§ What to produce
Copy exactly the stretch of data below from the line with "rhombohedral KYO2 (R-3m, no." through the line with "Calculations on In4GeSb2Te", including both of those lines.

[Saved entries]
------------------------------------
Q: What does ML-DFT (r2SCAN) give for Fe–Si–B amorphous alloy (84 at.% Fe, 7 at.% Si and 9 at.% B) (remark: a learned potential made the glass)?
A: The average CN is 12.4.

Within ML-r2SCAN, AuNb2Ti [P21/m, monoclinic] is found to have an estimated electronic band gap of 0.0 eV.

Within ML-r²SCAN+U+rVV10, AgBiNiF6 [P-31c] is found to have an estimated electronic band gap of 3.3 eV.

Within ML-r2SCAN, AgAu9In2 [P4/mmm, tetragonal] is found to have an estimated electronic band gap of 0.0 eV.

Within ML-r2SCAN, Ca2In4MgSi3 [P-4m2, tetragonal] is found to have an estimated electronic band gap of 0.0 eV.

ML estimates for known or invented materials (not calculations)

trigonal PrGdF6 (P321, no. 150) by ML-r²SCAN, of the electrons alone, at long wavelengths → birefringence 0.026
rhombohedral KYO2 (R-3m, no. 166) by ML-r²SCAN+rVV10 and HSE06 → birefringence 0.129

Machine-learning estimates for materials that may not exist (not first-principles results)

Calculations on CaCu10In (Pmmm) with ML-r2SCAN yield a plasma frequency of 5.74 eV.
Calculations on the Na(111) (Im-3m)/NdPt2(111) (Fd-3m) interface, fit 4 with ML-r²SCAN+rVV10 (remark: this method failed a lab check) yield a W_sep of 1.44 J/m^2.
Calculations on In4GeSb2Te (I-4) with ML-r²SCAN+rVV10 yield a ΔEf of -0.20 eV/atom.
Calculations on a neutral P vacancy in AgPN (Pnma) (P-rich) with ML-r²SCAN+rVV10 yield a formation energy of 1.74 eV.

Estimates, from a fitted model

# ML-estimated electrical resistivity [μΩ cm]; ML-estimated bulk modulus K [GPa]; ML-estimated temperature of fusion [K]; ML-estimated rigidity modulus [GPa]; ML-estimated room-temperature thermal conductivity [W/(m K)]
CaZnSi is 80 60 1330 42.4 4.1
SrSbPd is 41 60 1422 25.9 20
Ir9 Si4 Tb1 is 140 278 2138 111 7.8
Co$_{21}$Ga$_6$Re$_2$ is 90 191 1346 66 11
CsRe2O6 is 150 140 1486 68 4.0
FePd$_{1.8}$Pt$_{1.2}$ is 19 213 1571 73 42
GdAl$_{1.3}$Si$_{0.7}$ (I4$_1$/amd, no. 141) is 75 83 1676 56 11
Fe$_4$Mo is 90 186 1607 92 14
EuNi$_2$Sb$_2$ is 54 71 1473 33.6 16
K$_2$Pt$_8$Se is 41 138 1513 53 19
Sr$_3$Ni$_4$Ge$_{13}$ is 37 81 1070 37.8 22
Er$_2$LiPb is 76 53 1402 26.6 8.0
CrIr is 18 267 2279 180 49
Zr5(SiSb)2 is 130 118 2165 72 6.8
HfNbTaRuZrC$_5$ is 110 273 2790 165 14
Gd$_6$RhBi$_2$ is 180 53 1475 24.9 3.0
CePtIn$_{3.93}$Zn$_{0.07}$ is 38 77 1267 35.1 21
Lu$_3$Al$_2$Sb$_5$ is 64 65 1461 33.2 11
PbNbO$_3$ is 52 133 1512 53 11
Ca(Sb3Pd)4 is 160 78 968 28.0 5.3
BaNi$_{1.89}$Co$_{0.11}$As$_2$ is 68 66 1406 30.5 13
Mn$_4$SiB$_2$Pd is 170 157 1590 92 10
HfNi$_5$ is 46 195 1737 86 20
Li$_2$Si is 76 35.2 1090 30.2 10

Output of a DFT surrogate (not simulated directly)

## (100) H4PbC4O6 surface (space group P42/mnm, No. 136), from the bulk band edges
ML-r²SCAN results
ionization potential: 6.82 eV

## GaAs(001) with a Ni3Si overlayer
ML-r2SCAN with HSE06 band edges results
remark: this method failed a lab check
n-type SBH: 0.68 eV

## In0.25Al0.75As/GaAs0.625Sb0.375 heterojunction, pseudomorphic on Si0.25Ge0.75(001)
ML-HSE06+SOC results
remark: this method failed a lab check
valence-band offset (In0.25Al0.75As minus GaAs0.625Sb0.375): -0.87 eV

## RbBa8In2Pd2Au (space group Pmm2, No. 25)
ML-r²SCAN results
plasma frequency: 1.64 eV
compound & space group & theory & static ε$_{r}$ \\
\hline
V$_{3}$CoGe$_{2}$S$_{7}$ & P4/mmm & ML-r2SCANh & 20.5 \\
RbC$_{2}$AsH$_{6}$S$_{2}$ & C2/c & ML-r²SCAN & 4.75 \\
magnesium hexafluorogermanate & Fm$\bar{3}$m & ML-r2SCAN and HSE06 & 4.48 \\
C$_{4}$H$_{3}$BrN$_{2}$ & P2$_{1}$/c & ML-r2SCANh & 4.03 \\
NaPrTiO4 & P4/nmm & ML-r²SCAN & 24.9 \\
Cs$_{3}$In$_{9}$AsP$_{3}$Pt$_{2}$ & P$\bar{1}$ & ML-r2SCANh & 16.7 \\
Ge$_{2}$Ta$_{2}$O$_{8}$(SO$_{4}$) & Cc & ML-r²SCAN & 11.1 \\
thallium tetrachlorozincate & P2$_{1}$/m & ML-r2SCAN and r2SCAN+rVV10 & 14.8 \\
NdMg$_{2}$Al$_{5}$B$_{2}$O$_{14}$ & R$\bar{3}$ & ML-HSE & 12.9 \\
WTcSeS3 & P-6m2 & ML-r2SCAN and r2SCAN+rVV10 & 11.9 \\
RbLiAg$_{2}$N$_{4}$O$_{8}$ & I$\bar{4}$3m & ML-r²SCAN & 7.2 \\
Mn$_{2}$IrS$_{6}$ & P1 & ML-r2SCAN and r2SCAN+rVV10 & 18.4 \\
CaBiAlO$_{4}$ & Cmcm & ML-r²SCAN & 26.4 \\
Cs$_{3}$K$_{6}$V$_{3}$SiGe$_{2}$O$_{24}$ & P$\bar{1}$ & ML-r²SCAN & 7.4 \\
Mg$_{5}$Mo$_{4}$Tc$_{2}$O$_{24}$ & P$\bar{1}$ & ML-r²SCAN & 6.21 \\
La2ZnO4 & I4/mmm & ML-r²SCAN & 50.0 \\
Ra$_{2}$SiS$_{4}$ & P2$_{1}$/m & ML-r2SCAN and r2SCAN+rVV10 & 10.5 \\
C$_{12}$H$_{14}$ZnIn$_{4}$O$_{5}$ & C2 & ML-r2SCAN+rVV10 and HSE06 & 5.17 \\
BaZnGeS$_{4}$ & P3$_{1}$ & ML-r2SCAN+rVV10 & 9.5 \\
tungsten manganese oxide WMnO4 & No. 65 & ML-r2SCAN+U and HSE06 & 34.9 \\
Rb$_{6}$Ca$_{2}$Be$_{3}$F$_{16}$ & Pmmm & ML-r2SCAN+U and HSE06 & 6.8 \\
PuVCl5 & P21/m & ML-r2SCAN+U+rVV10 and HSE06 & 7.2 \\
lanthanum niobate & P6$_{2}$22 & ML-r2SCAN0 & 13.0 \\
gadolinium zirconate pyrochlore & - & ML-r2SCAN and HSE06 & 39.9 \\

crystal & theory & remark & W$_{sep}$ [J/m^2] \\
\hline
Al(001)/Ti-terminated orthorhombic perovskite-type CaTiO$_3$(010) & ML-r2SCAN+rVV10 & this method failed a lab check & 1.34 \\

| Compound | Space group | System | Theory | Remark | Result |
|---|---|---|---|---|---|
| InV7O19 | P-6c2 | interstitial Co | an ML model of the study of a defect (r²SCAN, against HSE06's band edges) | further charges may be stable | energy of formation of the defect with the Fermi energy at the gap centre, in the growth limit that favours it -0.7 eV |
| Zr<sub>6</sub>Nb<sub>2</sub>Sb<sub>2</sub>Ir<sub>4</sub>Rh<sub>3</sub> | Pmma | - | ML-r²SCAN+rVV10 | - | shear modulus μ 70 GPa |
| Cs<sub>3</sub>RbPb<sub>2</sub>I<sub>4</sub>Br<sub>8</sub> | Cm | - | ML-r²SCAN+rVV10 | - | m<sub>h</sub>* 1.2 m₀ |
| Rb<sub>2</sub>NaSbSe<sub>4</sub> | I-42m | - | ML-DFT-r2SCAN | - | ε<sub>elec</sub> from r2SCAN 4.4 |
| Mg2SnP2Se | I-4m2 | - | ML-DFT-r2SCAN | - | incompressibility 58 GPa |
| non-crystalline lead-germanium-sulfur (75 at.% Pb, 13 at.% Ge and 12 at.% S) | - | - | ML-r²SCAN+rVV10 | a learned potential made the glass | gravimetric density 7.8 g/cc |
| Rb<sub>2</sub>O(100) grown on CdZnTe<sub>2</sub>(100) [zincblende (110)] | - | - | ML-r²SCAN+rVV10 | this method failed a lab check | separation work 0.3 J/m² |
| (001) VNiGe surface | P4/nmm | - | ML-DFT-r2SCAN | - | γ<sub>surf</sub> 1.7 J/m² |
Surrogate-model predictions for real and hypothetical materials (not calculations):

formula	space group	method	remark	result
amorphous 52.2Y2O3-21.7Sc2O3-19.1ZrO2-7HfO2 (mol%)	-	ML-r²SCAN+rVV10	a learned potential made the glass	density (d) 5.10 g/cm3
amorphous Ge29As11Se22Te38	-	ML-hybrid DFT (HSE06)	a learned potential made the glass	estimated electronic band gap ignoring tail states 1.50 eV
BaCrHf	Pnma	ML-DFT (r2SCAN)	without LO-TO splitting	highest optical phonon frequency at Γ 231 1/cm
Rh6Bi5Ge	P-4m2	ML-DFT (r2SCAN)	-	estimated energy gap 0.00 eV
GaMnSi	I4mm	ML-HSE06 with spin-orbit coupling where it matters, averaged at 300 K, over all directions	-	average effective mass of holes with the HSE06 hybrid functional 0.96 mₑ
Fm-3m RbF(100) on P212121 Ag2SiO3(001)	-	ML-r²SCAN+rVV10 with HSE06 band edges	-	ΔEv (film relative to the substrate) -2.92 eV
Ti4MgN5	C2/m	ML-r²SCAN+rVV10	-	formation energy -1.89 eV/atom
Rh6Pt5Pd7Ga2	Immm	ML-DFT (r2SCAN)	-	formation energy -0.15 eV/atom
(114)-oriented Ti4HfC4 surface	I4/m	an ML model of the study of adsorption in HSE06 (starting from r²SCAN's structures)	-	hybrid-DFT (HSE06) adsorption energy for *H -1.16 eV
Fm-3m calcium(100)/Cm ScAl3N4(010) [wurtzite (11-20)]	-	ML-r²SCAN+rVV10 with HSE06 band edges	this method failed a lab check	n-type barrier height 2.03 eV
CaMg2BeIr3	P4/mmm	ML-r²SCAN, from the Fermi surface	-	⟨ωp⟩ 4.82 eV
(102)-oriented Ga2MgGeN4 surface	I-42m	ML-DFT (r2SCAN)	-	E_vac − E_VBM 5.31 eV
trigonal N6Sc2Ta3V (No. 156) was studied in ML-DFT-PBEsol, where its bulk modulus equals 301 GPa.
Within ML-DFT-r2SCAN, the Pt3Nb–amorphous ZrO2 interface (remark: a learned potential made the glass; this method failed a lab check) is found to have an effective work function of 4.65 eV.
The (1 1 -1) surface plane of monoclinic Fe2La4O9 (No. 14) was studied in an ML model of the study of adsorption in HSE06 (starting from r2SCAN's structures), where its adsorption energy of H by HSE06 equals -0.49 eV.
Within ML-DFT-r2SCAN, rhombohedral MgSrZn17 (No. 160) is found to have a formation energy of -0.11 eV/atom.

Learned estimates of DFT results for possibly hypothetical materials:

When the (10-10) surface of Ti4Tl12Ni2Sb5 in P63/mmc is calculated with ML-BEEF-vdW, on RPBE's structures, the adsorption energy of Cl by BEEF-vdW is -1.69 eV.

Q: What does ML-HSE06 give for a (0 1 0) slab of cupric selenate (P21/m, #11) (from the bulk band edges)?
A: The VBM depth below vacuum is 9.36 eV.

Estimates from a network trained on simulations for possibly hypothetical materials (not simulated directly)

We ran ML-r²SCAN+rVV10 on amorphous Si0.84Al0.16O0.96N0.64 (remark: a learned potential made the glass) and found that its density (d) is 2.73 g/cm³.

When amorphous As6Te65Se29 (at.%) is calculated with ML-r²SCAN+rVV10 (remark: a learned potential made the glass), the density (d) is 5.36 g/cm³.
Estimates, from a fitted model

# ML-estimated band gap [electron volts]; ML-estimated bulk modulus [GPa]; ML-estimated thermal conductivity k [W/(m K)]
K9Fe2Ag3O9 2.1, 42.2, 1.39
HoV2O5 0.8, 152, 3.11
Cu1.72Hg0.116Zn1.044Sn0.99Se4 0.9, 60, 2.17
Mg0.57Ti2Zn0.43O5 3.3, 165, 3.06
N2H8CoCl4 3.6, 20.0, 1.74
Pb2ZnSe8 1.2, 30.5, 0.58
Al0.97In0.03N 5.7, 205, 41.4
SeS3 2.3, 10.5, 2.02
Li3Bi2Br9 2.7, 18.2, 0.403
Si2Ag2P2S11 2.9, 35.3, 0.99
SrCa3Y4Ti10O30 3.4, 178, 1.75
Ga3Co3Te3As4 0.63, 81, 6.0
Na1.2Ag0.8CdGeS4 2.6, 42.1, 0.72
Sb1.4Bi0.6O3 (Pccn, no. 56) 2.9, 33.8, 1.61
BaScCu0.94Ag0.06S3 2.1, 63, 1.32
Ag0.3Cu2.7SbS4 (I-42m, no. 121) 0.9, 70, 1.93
------------------------------------
§ Task answer
rhombohedral KYO2 (R-3m, no. 166) by ML-r²SCAN+rVV10 and HSE06 → birefringence 0.129

Machine-learning estimates for materials that may not exist (not first-principles results)

Calculations on CaCu10In (Pmmm) with ML-r2SCAN yield a plasma frequency of 5.74 eV.
Calculations on the Na(111) (Im-3m)/NdPt2(111) (Fd-3m) interface, fit 4 with ML-r²SCAN+rVV10 (remark: this method failed a lab check) yield a W_sep of 1.44 J/m^2.
Calculations on In4GeSb2Te (I-4) with ML-r²SCAN+rVV10 yield a ΔEf of -0.20 eV/atom.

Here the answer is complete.